# WHAT IS BEING ASKED
Nothing below is to be printed except the lines between the line holding "Si 8.207 5.896 23.503" and the line holding "Si 2.014 6.35 25.362", inclusive, each exactly as it appears.

RECORDS FOR THIS TASK Start Marker

Si 1.173 9.776 14.701
Si 5.734 0.953 14.836
O 2.023 2.954 14.791
O 0.247 0.039 15.195
Si 9.565 0.015 15.18
O 4.218 1.433 15.175
O 2.134 6.413 15.224
O 8.807 9.62 15.219
O 8.308 3.037 15.355
Si 8.144 8.152 15.391
O 4.015 8.133 15.645
O 9.68 5.16 15.685
Si 5.305 7.082 15.776
O 6.574 8.037 15.829
Si 3.116 2.365 15.853
O 1.423 8.809 15.95
O 6.613 1.249 16.172
Si 2.506 7.649 16.227
O 3.927 3.806 16.261
O 9.198 0.866 16.468
Si 8.02 1.967 16.532
O 8.953 7.427 16.561
O 5.049 6.075 16.991
O 2.39 1.759 17.107
Si 9.319 5.94 17.086
Si 4.644 4.605 17.549
O 8.064 5.233 17.832
O 2.66 7.409 17.775
O 8.147 2.597 17.996
O 5.92 3.788 17.992
O 10.495 6.095 18.171
O 0.407 0.64 18.336
Si 1.69 1.624 18.56
Si 7.438 3.927 18.568
O 3.552 4.716 18.685
O 1.236 3.057 19.146
O 9.751 9.612 19.326
Si 2.544 7.797 19.367
O 2.805 0.94 19.508
O 3.005 9.31 19.62
Si 10.688 10.921 19.608
Si 10.786 6.449 19.751
O 1.036 7.467 19.788
O 7.473 3.959 20.166
Si 3.708 5.254 20.231
O 3.52 6.845 20.203
O 9.777 1.013 20.39
Si 2.52 10.632 20.433
O 0.086 5.027 20.479
O 9.607 7.281 20.5
Si 1.151 3.804 20.595
O 0.924 10.506 20.586
O 5.194 5.029 20.719
Si 9.193 8.844 20.69
O 2.577 4.451 21.032
O 7.604 8.908 21.038
Si 6.508 4.417 21.402
O 0.839 2.658 21.687
Si 9.28 0.478 21.845
O 7.661 0.43 21.909
O 9.751 9.871 21.883
O 3.19 10.852 21.862
Si 7.107 9.919 22.238
O 5.996 3.162 22.28
O 7.237 5.545 22.26
O 5.512 9.816 22.269
O 9.931 1.411 22.991
Si 4.332 10.657 22.972
Si 0.358 2.175 23.145
O 9.548 4.982 23.342
O 8.815 7.404 23.39
O 4.955 1.051 23.501
Si 8.207 5.896 23.503
Si 5.376 2.595 23.642
O 7.693 9.671 23.741
O 1.321 1.177 24.011
O 0.406 3.454 24.124
O 4.008 3.352 24.165
O 0.908 5.984 24.241
O 3.725 9.872 24.244
Si 10.729 4.877 24.412
Si 8.803 8.677 24.388
O 6.498 2.823 24.803
O 3.191 7.322 24.809
O 10.213 9.263 24.842
O 7.495 5.634 24.903
Si 3.945 8.677 25.298
Si 2.014 6.35 25.362
O 5.541 8.399 25.422
Si 1.175 1.262 25.626
Si 3.465 3.516 25.674
O 8.125 8.154 25.81
O 2.718 4.932 25.884
O 10.188 4.91 25.973
O 10.77 1.856 26.187
O 2.383 2.336 26.214
O 1.468 10.811 26.277
Si 6.357 2.929 26.406
Si 6.681 8.25 26.527
O 1.26 7.131 26.577
O 4.738 3.179 26.686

RECORDS FOR THIS TASK End Marker

# YOUR RESPONSE
Si 8.207 5.896 23.503
Si 5.376 2.595 23.642
O 7.693 9.671 23.741
O 1.321 1.177 24.011
O 0.406 3.454 24.124
O 4.008 3.352 24.165
O 0.908 5.984 24.241
O 3.725 9.872 24.244
Si 10.729 4.877 24.412
Si 8.803 8.677 24.388
O 6.498 2.823 24.803
O 3.191 7.322 24.809
O 10.213 9.263 24.842
O 7.495 5.634 24.903
Si 3.945 8.677 25.298
Si 2.014 6.35 25.362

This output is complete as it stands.